• **WHAT YOU NEED TO DO**
Give back exactly the lines of the entries below from the line with "Al$_2$Fe$_9$Ta & P4/mmm" to the line with "NbIr3In2 & P4/mmm", inclusive, and only those.

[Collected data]
────────────────
DFT results

Formula & Space group & Theory & Result \\
\hline
Zn$_2$BaRb$_3$F$_9$ & P$\bar{3}$m1 & DFT-r2SCAN & nearest neighbours (Zn–F) 2.00 Å; nearest neighbours (Ba–F) 2.53 Å; nearest neighbours (Rb–F) 2.83 Å \\
Sn$_4$AuK$_3$ & Pmmn & DFT-r2SCAN & bulk over shear modulus 2.04; longitudinal sound speed 2.50 km/s; transverse sound speed 1.36 km/s; mean sound speed 1.52 km/s; Debye temperature 137 K; minimum lattice thermal conductivity 0.27 W/(m K) \\
RuMo & C2/m & DFT-r2SCAN & mean Bader basin volume (Mo) 13.8 Å³; mean Bader basin volume (Ru) 15.3 Å³ \\
Ga$_3$Pt$_4$Sr$_2$Ge & P$\bar{4}$m2 & DFT-r2SCAN & electrons per atom (filled shells, Ge 4s) 1.5; band centre from the Fermi level (filled shells, Ge 4s) -8.82 eV; electrons per atom (filled shells, Ge 4p) 2.9; band centre from the Fermi level (filled shells, Ge 4p) -3.45 eV \\
Sr2Ir3Sb4 & Fmmm & DFT-r2SCAN & permittivity at 633 nm (ε1) 12; permittivity at 633 nm (ε2) 19 \\
Ag$_2$BaSe$_2$ & P$\bar{3}$m1 & r2SCAN+rVV10 & electron effective mass 0.16 m_e \\
OsAlBa$_2$O$_6$ & Fm$\bar{3}$m & DFT-r2SCAN & nearest neighbours (Al–O) 1.96 Å; nearest neighbours (Os–O) 1.99 Å; nearest neighbours (Ba–O) 2.80 Å \\
Co$_{11}$TiY & Imm2 & DFT-r2SCAN & plasma frequency 3.04 eV; rms Fermi velocity 2.50 ×10⁵ m/s; resistivity times mean free path 16.5 ×10⁻¹⁶ Ω m²; lowest plasma frequency 2.95 eV; highest plasma frequency 3.11 eV; resistivity times mean free path along best axis 15.4 ×10⁻¹⁶ Ω m² \\
Ga$_3$InZn & I4mm & DFT-r2SCAN & volume 19.4 Å³/atom \\
chalcopyrite copper thiogallate & I$\bar{4}$2d & DFT-r2SCAN & mean Bader basin volume (Cu) 13.8 Å³; mean Bader basin volume (Ga) 12.5 Å³; mean Bader basin volume (S) 24.1 Å³ \\
C$_{32}$H$_{26}$N$_2$O$_2$S$_4$ & P$\bar{1}$ & DFT-HSE06 & calculated band gap 1.32 eV \\
SrAg3Au & Cmcm & DFT-r2SCAN & unscreened plasma energy of free electrons 4.91 eV; least unscreened plasma energy over polarisations 4.63 eV; lowest plasmon 7.66 eV; plasmonic quality −ε1/ε2 at 633 nm 0.73; sunlight absorbed by an opaque piece 30 %; daylight through a 10 nm film 41 % \\
InMgLa$_2$N & P4/mmm & DFT-r2SCAN & quadrupole coupling size (Mg) 12.0 MHz; highest NQR line (Mg) 3.60 MHz; field gradient Vzz (In) -3.01 ×10²¹ V/m²; field gradient's asymmetry (In) 0.00; quadrupole coupling size (In) 56.2 MHz; highest NQR line (In) 9.37 MHz \\
AlCo$_5$Sc$_6$ & Immm & DFT-r2SCAN & formation energy -0.32 eV/atom \\
C$_{17}$H$_{16}$BrClN$_2$Pt & P$\bar{1}$ & r2SCAN+rVV10 & electrons per atom (filled shells, C 2p) 2.8; band centre from the valence band top (filled shells, C 2p) -5.16 eV; electrons per atom (filled shells, Br 4p) 5.0; band centre from the valence band top (filled shells, Br 4p) -2.80 eV; electrons per atom (filled shells, Cl 3p) 5.6; band centre from the valence band top (filled shells, Cl 3p) -1.77 eV \\
Mg2MnCo5B2 & Pbam & DFT-r2SCAN & volume 10.8 Å³/atom \\
Ga$_2$Au$_4$La$_3$ & C2/m & DFT-r2SCAN & field gradient Vzz (Ga) 10.2 ×10²¹ V/m²; field gradient's asymmetry (Ga) 0.13; quadrupole coupling size (Ga) 42.3 MHz; highest NQR line (Ga) 21.2 MHz \\
CrK$_2$I$_4$ & I4/mmm & r2SCAN+U+rVV10 & width of hyperbolic range 0.82 eV; mean interband ε2 from 800 to 2500 nm 1.0 \\
BaZnSb2 & Pnma & r2SCAN+rVV10 & sunlight absorbed by an opaque piece 57 %; daylight through a 10 nm film 37 %; width of hyperbolic range 0.00 eV; mean interband ε2 from 800 to 2500 nm 15 \\
RbKZn2AsP & P3m1 & r2SCAN+rVV10 & mean Bader basin volume (Rb) 27.9 Å³; mean Bader basin volume (K) 21.3 Å³; mean Bader basin volume (Zn) 19.0 Å³; mean Bader basin volume (As) 34.1 Å³; mean Bader basin volume (P) 32.9 Å³ \\
Zn$_3$Pt$_2$NiY$_3$ & P$\bar{6}$2m & DFT-r2SCAN & electrons per atom (filled shells, Zn 3d) 10; band centre from the Fermi level (filled shells, Zn 3d) -7.25 eV \\
Ga$_2$Cu$_2$PdNiZr$_2$ & P$\bar{4}$m2 & DFT-r2SCAN & elastic constant (C11) 209 GPa; elastic constant (C12) 111 GPa; elastic constant (C13) 141 GPa; elastic constant (C33) 175 GPa; elastic constant (C44) 50.6 GPa; elastic constant (C66) 22.3 GPa \\
VCr2Pd9 & P4/mmm & DFT-r2SCAN & magnetic moment 0.11 μB/atom \\
Sn$_3$GaIn$_2$ & Cmmm & DFT-r2SCAN & states at Fermi level with spin-orbit coupling 0.48 per eV per atom \\
Am$_3$ScO$_6$ & R$\bar{3}$ & DFT-r2SCAN & magnetic moment 1.80 μB/atom \\
Al$_2$Fe$_9$Ta & P4/mmm & DFT-r2SCAN & magnetic moment 1.63 μB/atom \\
Ba3Ga2SnSi & Imm2 & DFT-r2SCAN & states at the Fermi level per eV per atom of its element (Ba 5d) 0.46; states at the Fermi level per eV per atom of its element (Ga 4s) 0.034; states at the Fermi level per eV per atom of its element (Ga 4p) 0.21; states at the Fermi level per eV per atom of its element (Sn 5s) 0.005; states at the Fermi level per eV per atom of its element (Sn 5p) 0.14; states at the Fermi level per eV per atom of its element (Si 3p) 0.15 \\
NbIr3In2 & P4/mmm & DFT-r2SCAN & volume 16.5 Å³/atom \\
VAg$_3$Te$_4$ & Pmn2$_1$ & r2SCAN+rVV10 & hole mass (along b) 0.35 m_e; hole mass (along a) 0.39 m_e; hole mass (along c) 0.89 m_e \\
Sc4CuAg2Al & R-3m & DFT-r2SCAN & formation energy -0.31 eV/atom \\
HfInAgTe$_3$ & Cmcm & DFT-r2SCAN & r2SCAN gap without the coupling 0.18 eV \\
Hf2MnRu & P4/mmm & DFT-r2SCAN & permittivity at 633 nm (ε1) 2.6; permittivity at 633 nm (ε2) 16 \\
────────────────
• **RESULT**
Al$_2$Fe$_9$Ta & P4/mmm & DFT-r2SCAN & magnetic moment 1.63 μB/atom \\
Ba3Ga2SnSi & Imm2 & DFT-r2SCAN & states at the Fermi level per eV per atom of its element (Ba 5d) 0.46; states at the Fermi level per eV per atom of its element (Ga 4s) 0.034; states at the Fermi level per eV per atom of its element (Ga 4p) 0.21; states at the Fermi level per eV per atom of its element (Sn 5s) 0.005; states at the Fermi level per eV per atom of its element (Sn 5p) 0.14; states at the Fermi level per eV per atom of its element (Si 3p) 0.15 \\
NbIr3In2 & P4/mmm & DFT-r2SCAN & volume 16.5 Å³/atom \\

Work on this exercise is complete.